→ Work request
Each line in the records below, from the one that contains "O 1 14.782 10.932" to the one that contains "O -2.313 9.753 11.559", should be reproduced exactly, the first and last included.

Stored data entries
O 3.917 9.894 24.334
Si 8.886 8.65 24.382
Si 10.783 4.9 24.501
O 6.449 2.788 24.722
O 3.234 7.35 24.78
O 10.325 9.131 24.844
O 7.543 5.616 24.884
Si 2.078 6.38 25.384
Si 4.015 8.657 25.358
O 5.596 8.323 25.457
Si 1.206 1.276 25.645
Si 3.462 3.517 25.689
O 8.165 8.168 25.774
O 2.789 4.968 25.883
O 10.217 4.901 26.034
O 10.782 1.831 26.161
O 2.368 2.382 26.221
Si 6.352 2.853 26.346
O 1.55 10.825 26.25
Si 6.756 8.227 26.548
O 4.754 3.15 26.63
O 1.335 7.152 26.584

A periodic cell (Ga40In40O299Si70Zn40, charge +2), relaxed in HSE06:
489
Lattice="11 11 0 -11 11 0 0 0 26.7144" pbc="T T T"
In -0.01 20.075 0.046
In -2.65 5.684 0.068
In 0.003 9.016 0.073
O -7.471 9.073 0.115
O 3.536 9.051 0.129
O 6.949 12.406 0.136
Zn -1.96 12.137 0.223
Zn 9.008 12.158 0.204
O -4.019 12.391 0.165
Zn -0.248 14.51 0.525
O -3.755 14.876 0.503
Zn -0.283 3.508 0.634
O -3.782 3.894 0.551
O 6.709 6.856 0.713
O -4.275 6.861 0.755
O -4.187 9.421 0.926
O 6.825 9.429 0.899
Zn 5.87 11.08 0.895
O -1.24 10.537 0.994
O 9.745 10.571 0.996
Zn -5.114 11.086 0.951
Ga -8.449 10.531 1.092
Ga 2.561 10.512 1.107
Zn 2.675 7.561 1.225
Zn 2.696 18.589 1.199
O -1.227 18.886 1.293
O -1.211 7.838 1.353
Zn 2.346 2.58 1.737
O 3.963 6.25 1.726
Zn 2.413 13.542 1.679
O 3.979 17.289 1.721
O -1.497 2.39 1.763
O 1.475 9.169 1.821
O -6.766 11.004 1.806
O 4.251 11.008 1.809
O -1.408 13.428 1.797
O 1.477 20.165 1.801
O 1.055 15.074 1.924
O -1.935 16.334 1.982
O 0.99 4.073 2.052
O -1.945 5.319 2.082
O -9.359 11.856 2.148
O 1.666 11.855 2.162
Zn -0.258 17.551 2.201
Zn -0.269 6.524 2.347
In -2.493 9.201 2.266
In 8.52 9.244 2.261
Zn -0.441 0.761 2.429
Zn -0.4 11.67 2.424
In -3.096 14.43 2.549
In -3.095 3.419 2.601
In -5.25 6.644 2.612
In 5.723 6.687 2.575
O 1.509 6.829 2.964
O -7.498 14.337 3.023
O 3.531 14.329 2.975
O 1.465 17.812 2.993
In 2.852 16.245 3.145
In 2.868 5.267 3.228
O 7.432 7.672 3.415
O -4.372 13.025 3.376
O 6.621 13.026 3.434
O -3.528 7.624 3.484
Ga -6.452 10.252 3.485
Ga 4.583 10.268 3.49
O -2.077 10.782 3.53
Ga 1.659 8.582 3.645
O 8.945 10.794 3.575
In 0.024 14.491 3.593
O -4.223 16.087 3.605
Ga 1.624 19.595 3.611
O -4.242 5.062 3.664
Ga -2.522 17.029 3.675
Ga -2.495 5.965 3.824
O -7.49 8.753 3.761
O 3.556 8.761 3.752
O -4.657 10.183 3.777
O 6.371 10.191 3.834
In 0.103 3.627 3.862
Zn -6.167 13.408 4.02
Zn 4.812 13.393 4.038
O 0.187 1.646 4.239
Zn -9.071 11.817 4.226
O 0.15 12.593 4.227
O -1.007 17.858 4.247
Zn 1.925 11.814 4.284
O -1.796 15.086 4.311
O -1.837 4.031 4.401
O 4.489 6.27 4.445
O -0.914 6.677 4.429
Ga -3.634 11.651 4.396
Ga 7.379 11.669 4.449
O 4.416 17.238 4.446
O -7.14 11.635 4.496
O 3.874 11.619 4.533
O 0.927 9.992 4.623
O 0.956 20.997 4.636
O 1.5 15.595 4.983
O 1.588 4.648 5.109
Zn -4.132 8.68 5.133
Zn -0.92 11.05 5.139
Zn 6.932 8.687 5.157
Zn 10.13 11.114 5.15
Ga 5.734 16.12 5.336
Ga -5.188 16.177 5.318
Ga -7.301 7.7 5.467
Ga 3.737 7.719 5.48
O 1.807 7.778 5.569
O -2.372 12.32 5.619
O -6.342 14.673 5.629
O 4.542 14.655 5.617
O 1.735 18.746 5.587
O 8.643 12.302 5.69
In 0.261 17.239 5.703
O -5.986 8.997 5.976
O 5.052 8.99 6.022
In 0.255 6.351 6.125
O -2.698 9.559 6.117
Ga 2.734 14.622 6.084
Ga 2.839 3.648 6.154
O -4.418 6.69 6.18
O 6.73 6.777 6.158
O -4.828 11.969 6.227
O 8.355 9.484 6.253
O 6.197 11.936 6.283
O -8.58 12.842 6.334
O 2.308 12.834 6.262
In -1.916 14.21 6.298
In -1.987 3.214 6.413
O -3.949 4.195 6.414
O -3.819 15.27 6.356
Ga 1.106 9.482 6.47
In 4.352 11.027 6.532
In -6.691 11.095 6.506
Ga 1.141 20.505 6.492
O -10.96 11.003 6.915
O -0.006 10.968 6.919
O -1.258 16.314 6.887
O -1.459 5.288 7.104
O 3.963 6.67 7.055
O 3.847 17.741 7.106
Zn -4.814 13.741 7.176
Ga -3.084 16.836 7.221
Ga -3.273 5.776 7.329
O -8.268 9.926 7.301
O 2.7 9.906 7.277
Zn 7.875 11.315 7.318
Zn -3.149 11.382 7.27
Zn 6.166 13.663 7.291
Ga 0.919 1.516 7.416
O -0.138 3.007 7.417
Ga 0.873 12.486 7.415
Zn -5.493 7.736 7.513
Zn 5.559 7.687 7.537
O -0.128 8.331 7.452
O -0.181 13.986 7.457
Ga -1.952 8.834 7.591
O 0.016 19.46 7.662
Ga -1.843 19.805 7.721
O 2.634 15.165 7.841
O 2.837 4.133 7.916
O -2.941 13.288 8.086
O 1.037 6.096 8.179
O 8.021 13.227 8.17
O -2.775 7.377 8.341
Ga 2.926 5.976 8.374
Ga 2.908 16.92 8.419
O -2.316 18.168 8.434
Zn -0.039 15.586 8.504
Zn -0.099 4.537 8.611
O 4.423 11.629 8.599
O -6.549 11.69 8.599
O -2.625 10.124 8.793
Zn 3.287 13.57 8.847
O 1.053 17.145 8.797
O 8.34 10.014 8.906
Zn -7.676 13.502 8.875
O -5.536 14.087 8.927
O -4.085 16.471 8.871
O -5.523 8.791 9.042
O 5.32 14.147 8.966
O -3.834 5.257 9.077
O 5.419 8.722 9.084
O -9.354 12.423 9.123
O 1.658 12.469 9.083
Ga 0.631 7.828 9.236
In 3.539 9.721 9.179
In -7.333 9.825 9.207
Ga 0.827 18.93 9.286
O 2.535 7.772 9.561
O 2.642 19.022 9.684
Ga -2.429 2.691 9.841
Ga -2.315 6.187 9.825
Ga -2.388 13.658 9.766
Ga -5.467 15.654 9.847
O 4.113 16.818 9.836
O 4.08 5.774 9.851
Ga 5.613 15.708 9.919
Ga -2.667 17.012 9.887
O -1.529 4.375 10.148
O 0.442 9.568 10.072
Zn -1.203 10.592 10.055
O -1.636 15.462 10.094
O -1.071 1.482 10.188
O -0.697 7.065 10.24
Zn 9.663 10.588 10.224
O -1.024 12.527 10.181
In -3.952 8.987 10.309
In 6.905 9.032 10.438
In -5.617 12.449 10.369
In 5.25 12.436 10.386
Ga 0.657 1.972 10.546
Ga 0.711 12.99 10.54
O 0.071 20.132 10.531
O 3.655 13.708 10.832
O -7.157 13.809 10.814
O 1.038 3.757 10.916
O 1 14.782 10.932
O -7.599 10.639 11.101
O 3.415 10.559 11.057
O -3.617 13.152 11.085
O 7.296 13.193 11.124
O -3.141 7.149 11.181
Ga 3.683 7.097 11.165
O -2.981 18.218 11.191
Ga 3.683 18.153 11.182
O -4.94 10.685 11.27
O 5.978 10.734 11.338
O -2.313 9.753 11.559
O -4.834 15.852 11.576
Ga 2.736 3.913 11.686
O 8.526 9.83 11.7
In 1.525 10.098 11.747
Ga 2.711 14.963 11.688
O 5.886 15.812 11.742
In -9.452 10.066 11.832
Zn -0.433 4.671 11.933
O -5.706 7.927 11.874
O 5.347 7.918 11.877
Zn -0.455 15.689 11.9
O 0.845 1.04 12.112
O 0.908 12.099 12.126
In -1.358 7.948 12.247
O -0.156 17.535 12.229
O 3.032 5.669 12.282
O 2.727 8.255 12.315
O 2.949 16.738 12.259
O -8.265 8.323 12.388
In -1.371 19.185 12.387
In -3.435 11.384 12.496
In 7.429 11.472 12.604
Zn -4.037 14.433 12.617
In -6.599 9.719 12.739
Zn 6.906 14.467 12.668
O -0.22 6.321 12.828
In -4.336 6.466 12.78
In 4.335 9.704 12.781
In -4.279 17.463 12.793
Zn 1.454 7.057 13.214
Zn 1.421 18.088 13.171
O 0.312 9.058 13.301
O 2.605 3.391 13.441
O -2.911 4.753 13.547
O -4.815 12.929 13.481
O 2.609 14.468 13.457
O -2.917 15.768 13.549
O 0.311 20.022 13.471
O -0.659 3.462 13.63
O 6.116 12.978 13.564
O -0.631 14.586 13.611
O -2.85 7.594 13.829
O 2.447 10.478 13.802
O -2.031 11.745 13.848
In 0.95 2.095 13.889
O -8.614 10.558 13.859
O 8.924 11.716 13.892
In 0.955 13.159 13.87
O -2.783 18.555 13.888
O -5.337 10.557 14.116
O 5.619 10.592 14.143
In 3.433 5.063 14.305
In 3.439 16.14 14.293
O -5.741 6.247 14.418
O 5.276 6.212 14.381
Si 1.136 9.86 14.487
Si -1.828 4.1 14.593
Si -9.872 9.908 14.601
Si -1.823 15.147 14.597
Si -5.366 12.059 14.741
Si 5.558 12.083 14.803
O 0.164 11.076 14.976
O 2.159 6.502 15.099
Si -1.474 10.994 15.133
O -10.887 11.102 15.053
O 2.113 17.579 15.058
Si 9.474 11.002 15.192
O -6.827 12.542 15.237
O -2.042 9.51 15.309
O 4.083 12.556 15.256
O -2.693 3.025 15.445
Si -2.835 8.12 15.358
O 8.956 9.493 15.359
Si -2.85 19.117 15.413
O -2.632 14.048 15.453
O -6.978 8.244 15.643
O 4.015 8.231 15.58
O 1.651 2.454 15.725
Si -5.704 7.248 15.728
Si 5.282 7.228 15.68
O 1.588 13.523 15.725
O -1.162 16.116 15.734
O -1.156 5.023 15.763
O -4.4 8.157 15.803
O 6.568 8.165 15.755
O 1.432 8.919 15.754
O 1.471 19.999 15.878
O -4.374 12.19 16.02
Si 2.518 7.775 16.059
O 6.538 12.219 16.091
Si -7.832 13.403 16.145
Si 2.515 18.797 16.085
O 3.874 3.98 16.162
Si 3.105 13.461 16.153
O 3.835 15.023 16.174
O -2.119 7.256 16.494
O -1.799 11.784 16.492
O 9.107 11.771 16.549
Si -2.985 12.868 16.495
Si 7.95 12.889 16.527
O -2.205 18.26 16.592
O 5.089 6.216 16.923
O -5.91 6.228 16.963
Si -1.612 5.851 17.084
Si -1.615 16.859 17.112
Si 4.658 4.745 17.426
Si 4.635 15.759 17.447
O 2.574 7.532 17.632
O 2.553 18.46 17.644
O -7.823 12.942 17.675
O 3.123 12.98 17.674
O -5.066 14.897 17.831
O 5.905 14.9 17.849
O -2.798 5.108 17.892
O -2.741 16.04 17.92
O -3.022 13.411 18.006
O 7.968 13.467 18.027
O -0.457 6.166 18.166
O -0.44 17.185 18.163
O 0.759 0.785 18.412
O 0.735 11.788 18.421
Si -3.619 3.875 18.522
Si -3.599 14.817 18.518
O 3.652 4.842 18.652
O 3.641 15.841 18.684
Si -8.967 12.762 18.797
Si 1.996 12.778 18.805
Si 2.584 7.923 19.203
Si 2.575 18.903 19.204
O -1.126 20.783 19.246
O 1.423 3.177 19.272
O -1.128 9.771 19.263
O 1.38 14.192 19.274
O -8.015 9.444 19.425
O 2.995 9.458 19.46
Si -0.147 11.047 19.576
Si 10.864 11.053 19.563
Si -0.139 6.543 19.716
Si -0.148 17.554 19.724
O 1.137 7.523 19.761
O 1.129 18.528 19.785
O 3.654 7.047 20.015
O -8.092 12.06 19.966
O 2.888 12.084 19.965
O 3.643 18.047 20.038
O -3.653 3.918 20.124
O -3.654 14.837 20.119
Si 3.801 5.457 20.153
Si 3.783 16.457 20.185
O -1.064 1.135 20.35
O -1.294 7.424 20.445
O -1.078 12.128 20.363
O -1.316 18.438 20.427
O 0.138 5.143 20.499
Si -8.434 10.582 20.51
Si 2.562 10.608 20.525
O 0.107 16.152 20.507
Si -1.697 8.984 20.608
O -10.03 10.499 20.62
O 0.967 10.507 20.632
Si -1.708 20.001 20.588
Si 1.27 3.99 20.663
Si 1.239 14.998 20.669
O -5.741 16.238 20.727
O 5.228 16.242 20.79
O 7.702 9.063 20.943
O 2.661 4.744 21.031
O -3.286 9.038 20.967
O 2.627 15.748 21.047
Si -4.505 15.444 21.356
Si 6.486 15.457 21.385
O 0.997 2.876 21.798
O -1.17 9.974 21.838
O 9.825 9.98 21.822
Si -1.604 11.581 21.802
Si 9.403 11.591 21.789
O 0.968 13.872 21.792
O -3.221 11.523 21.91
O 7.785 11.54 21.899
O -7.793 10.427 21.954
O 3.204 10.488 21.971
Si -3.739 9.994 22.227
Si 7.253 10.014 22.208
O -3.622 16.484 22.177
O -3.656 5.478 22.256
O -5.328 9.859 22.306
O 5.663 9.883 22.296
O 5.9 14.229 22.25
O -5.114 14.262 22.264
O -0.95 1.513 22.938
Si -6.585 10.589 22.986
Si 4.415 10.604 23.006
O -0.964 12.51 22.951
Si 0.465 2.267 23.185
Si 0.454 13.262 23.184
O -6.145 12.099 23.322
O -2.166 18.392 23.348
O -1.39 4.973 23.422
O -2.174 7.385 23.387
O 4.883 12.095 23.39
O -1.365 15.986 23.361
Si -2.744 5.869 23.524
Si -2.729 16.871 23.458
Si -5.695 13.61 23.597
Si 5.32 13.621 23.606
O -3.147 9.708 23.718
O 7.842 9.71 23.697
O -9.614 12.223 24.035
O 1.382 12.215 24.02
O 0.464 3.474 24.241
O -7.037 14.349 24.183
O 3.965 14.363 24.162
O 0.469 14.479 24.232
O 0.937 5.991 24.299
O 0.946 17.009 24.274
Si -2.123 8.646 24.398
O -7.069 9.906 24.356
O 3.911 9.897 24.356
Si -2.129 19.647 24.367
Si -0.23 4.886 24.513
Si -0.22 15.902 24.466
O -4.549 13.74 24.747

→ Expected answer
O 1 14.782 10.932
O -7.599 10.639 11.101
O 3.415 10.559 11.057
O -3.617 13.152 11.085
O 7.296 13.193 11.124
O -3.141 7.149 11.181
Ga 3.683 7.097 11.165
O -2.981 18.218 11.191
Ga 3.683 18.153 11.182
O -4.94 10.685 11.27
O 5.978 10.734 11.338
O -2.313 9.753 11.559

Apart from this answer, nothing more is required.